*Task goal*. Give again, word for word, every line below from the one that has "Remark | Result |" through the one that has "5.186 10⁵ m/s |", both included, and no others.

*Stored data entries*.
* * * * * * * * *

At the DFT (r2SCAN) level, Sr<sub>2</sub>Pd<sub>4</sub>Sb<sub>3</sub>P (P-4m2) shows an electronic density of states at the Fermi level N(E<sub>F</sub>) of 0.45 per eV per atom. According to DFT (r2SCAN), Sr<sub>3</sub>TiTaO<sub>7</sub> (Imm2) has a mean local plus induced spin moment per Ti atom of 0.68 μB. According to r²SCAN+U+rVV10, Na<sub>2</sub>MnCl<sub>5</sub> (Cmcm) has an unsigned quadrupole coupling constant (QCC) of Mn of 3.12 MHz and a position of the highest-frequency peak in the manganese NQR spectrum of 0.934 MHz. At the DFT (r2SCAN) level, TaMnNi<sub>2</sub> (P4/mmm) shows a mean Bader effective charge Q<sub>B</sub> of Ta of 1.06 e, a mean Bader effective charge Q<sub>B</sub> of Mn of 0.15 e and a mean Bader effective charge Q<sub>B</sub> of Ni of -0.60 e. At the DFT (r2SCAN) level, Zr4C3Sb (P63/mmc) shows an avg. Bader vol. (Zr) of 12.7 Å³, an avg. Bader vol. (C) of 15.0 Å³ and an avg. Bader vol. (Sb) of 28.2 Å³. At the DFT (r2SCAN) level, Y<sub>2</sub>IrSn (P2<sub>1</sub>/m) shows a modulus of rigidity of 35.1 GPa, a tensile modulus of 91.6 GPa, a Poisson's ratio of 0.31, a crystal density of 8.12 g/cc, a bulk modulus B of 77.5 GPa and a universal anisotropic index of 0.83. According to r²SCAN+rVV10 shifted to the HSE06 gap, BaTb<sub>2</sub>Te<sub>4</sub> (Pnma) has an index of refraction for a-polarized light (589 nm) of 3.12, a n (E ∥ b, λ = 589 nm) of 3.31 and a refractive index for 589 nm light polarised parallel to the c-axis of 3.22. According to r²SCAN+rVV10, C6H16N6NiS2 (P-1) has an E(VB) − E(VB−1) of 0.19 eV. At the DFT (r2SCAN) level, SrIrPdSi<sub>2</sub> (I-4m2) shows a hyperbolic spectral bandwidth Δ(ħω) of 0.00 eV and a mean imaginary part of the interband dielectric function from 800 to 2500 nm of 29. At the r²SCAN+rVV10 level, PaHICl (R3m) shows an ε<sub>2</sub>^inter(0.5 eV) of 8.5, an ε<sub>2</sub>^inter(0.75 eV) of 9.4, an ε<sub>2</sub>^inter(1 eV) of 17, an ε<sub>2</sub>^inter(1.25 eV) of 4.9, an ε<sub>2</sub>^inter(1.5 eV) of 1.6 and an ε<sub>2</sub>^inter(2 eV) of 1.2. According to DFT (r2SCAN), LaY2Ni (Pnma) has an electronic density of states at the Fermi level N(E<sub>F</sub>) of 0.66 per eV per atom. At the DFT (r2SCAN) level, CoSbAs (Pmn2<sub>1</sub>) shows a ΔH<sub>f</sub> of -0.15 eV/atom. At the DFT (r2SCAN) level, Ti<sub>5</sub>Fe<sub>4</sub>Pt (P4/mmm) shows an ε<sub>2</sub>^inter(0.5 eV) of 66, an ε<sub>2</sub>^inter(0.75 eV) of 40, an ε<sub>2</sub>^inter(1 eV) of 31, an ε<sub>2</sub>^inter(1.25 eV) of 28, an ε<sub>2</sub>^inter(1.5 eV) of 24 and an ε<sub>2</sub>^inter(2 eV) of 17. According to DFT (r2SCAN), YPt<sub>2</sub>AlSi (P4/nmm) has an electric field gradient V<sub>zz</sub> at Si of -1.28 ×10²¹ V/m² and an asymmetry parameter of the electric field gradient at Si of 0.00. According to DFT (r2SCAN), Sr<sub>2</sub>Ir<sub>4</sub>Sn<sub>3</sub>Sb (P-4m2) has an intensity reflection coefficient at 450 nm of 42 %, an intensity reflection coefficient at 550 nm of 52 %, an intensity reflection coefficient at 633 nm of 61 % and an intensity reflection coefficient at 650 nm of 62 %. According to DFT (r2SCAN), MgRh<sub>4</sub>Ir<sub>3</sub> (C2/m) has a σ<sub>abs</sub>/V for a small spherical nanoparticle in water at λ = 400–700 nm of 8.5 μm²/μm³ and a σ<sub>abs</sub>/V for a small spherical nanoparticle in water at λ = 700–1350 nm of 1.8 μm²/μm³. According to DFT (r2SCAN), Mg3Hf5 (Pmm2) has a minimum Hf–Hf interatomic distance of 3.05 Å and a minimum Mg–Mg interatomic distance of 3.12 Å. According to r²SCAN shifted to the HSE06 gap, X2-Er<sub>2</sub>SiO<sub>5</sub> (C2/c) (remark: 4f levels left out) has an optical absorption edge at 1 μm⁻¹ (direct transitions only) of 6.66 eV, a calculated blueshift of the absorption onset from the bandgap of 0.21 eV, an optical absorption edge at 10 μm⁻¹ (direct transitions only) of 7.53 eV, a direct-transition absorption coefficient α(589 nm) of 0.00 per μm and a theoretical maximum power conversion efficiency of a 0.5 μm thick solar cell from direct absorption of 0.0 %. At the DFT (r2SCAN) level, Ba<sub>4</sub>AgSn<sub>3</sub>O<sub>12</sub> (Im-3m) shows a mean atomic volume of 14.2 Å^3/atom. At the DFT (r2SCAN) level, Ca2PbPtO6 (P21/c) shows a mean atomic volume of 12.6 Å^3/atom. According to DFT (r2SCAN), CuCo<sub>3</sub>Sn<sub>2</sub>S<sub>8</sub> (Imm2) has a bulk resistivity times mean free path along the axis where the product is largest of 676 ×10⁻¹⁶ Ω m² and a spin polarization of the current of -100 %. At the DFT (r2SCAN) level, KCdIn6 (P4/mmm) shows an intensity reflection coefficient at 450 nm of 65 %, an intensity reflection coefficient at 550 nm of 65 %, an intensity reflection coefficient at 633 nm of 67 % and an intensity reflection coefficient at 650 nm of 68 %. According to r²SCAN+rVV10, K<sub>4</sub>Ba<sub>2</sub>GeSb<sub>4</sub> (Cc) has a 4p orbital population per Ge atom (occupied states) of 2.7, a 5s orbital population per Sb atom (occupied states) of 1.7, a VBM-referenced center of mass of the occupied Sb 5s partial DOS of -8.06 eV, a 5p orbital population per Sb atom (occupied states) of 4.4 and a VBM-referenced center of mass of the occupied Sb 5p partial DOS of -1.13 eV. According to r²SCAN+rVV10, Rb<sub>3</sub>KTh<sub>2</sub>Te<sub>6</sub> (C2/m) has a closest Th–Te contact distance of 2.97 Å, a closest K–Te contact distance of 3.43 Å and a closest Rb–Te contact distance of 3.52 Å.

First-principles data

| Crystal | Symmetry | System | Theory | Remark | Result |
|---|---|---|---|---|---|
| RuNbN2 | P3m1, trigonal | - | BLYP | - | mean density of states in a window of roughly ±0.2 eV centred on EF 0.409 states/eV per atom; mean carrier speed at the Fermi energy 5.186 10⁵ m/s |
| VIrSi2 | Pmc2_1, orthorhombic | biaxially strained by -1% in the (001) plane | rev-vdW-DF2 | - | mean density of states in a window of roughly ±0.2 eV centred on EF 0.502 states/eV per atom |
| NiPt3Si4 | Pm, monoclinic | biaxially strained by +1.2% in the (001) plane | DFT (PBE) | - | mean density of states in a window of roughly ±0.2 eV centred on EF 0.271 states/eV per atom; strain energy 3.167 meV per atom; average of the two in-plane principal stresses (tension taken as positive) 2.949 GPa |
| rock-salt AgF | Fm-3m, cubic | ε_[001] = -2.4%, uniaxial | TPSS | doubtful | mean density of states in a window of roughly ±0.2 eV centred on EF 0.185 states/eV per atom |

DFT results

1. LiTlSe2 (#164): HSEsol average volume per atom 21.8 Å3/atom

* * * * * * * * *

*Exercise answer*.
| Crystal | Symmetry | System | Theory | Remark | Result |
|---|---|---|---|---|---|
| RuNbN2 | P3m1, trigonal | - | BLYP | - | mean density of states in a window of roughly ±0.2 eV centred on EF 0.409 states/eV per atom; mean carrier speed at the Fermi energy 5.186 10⁵ m/s |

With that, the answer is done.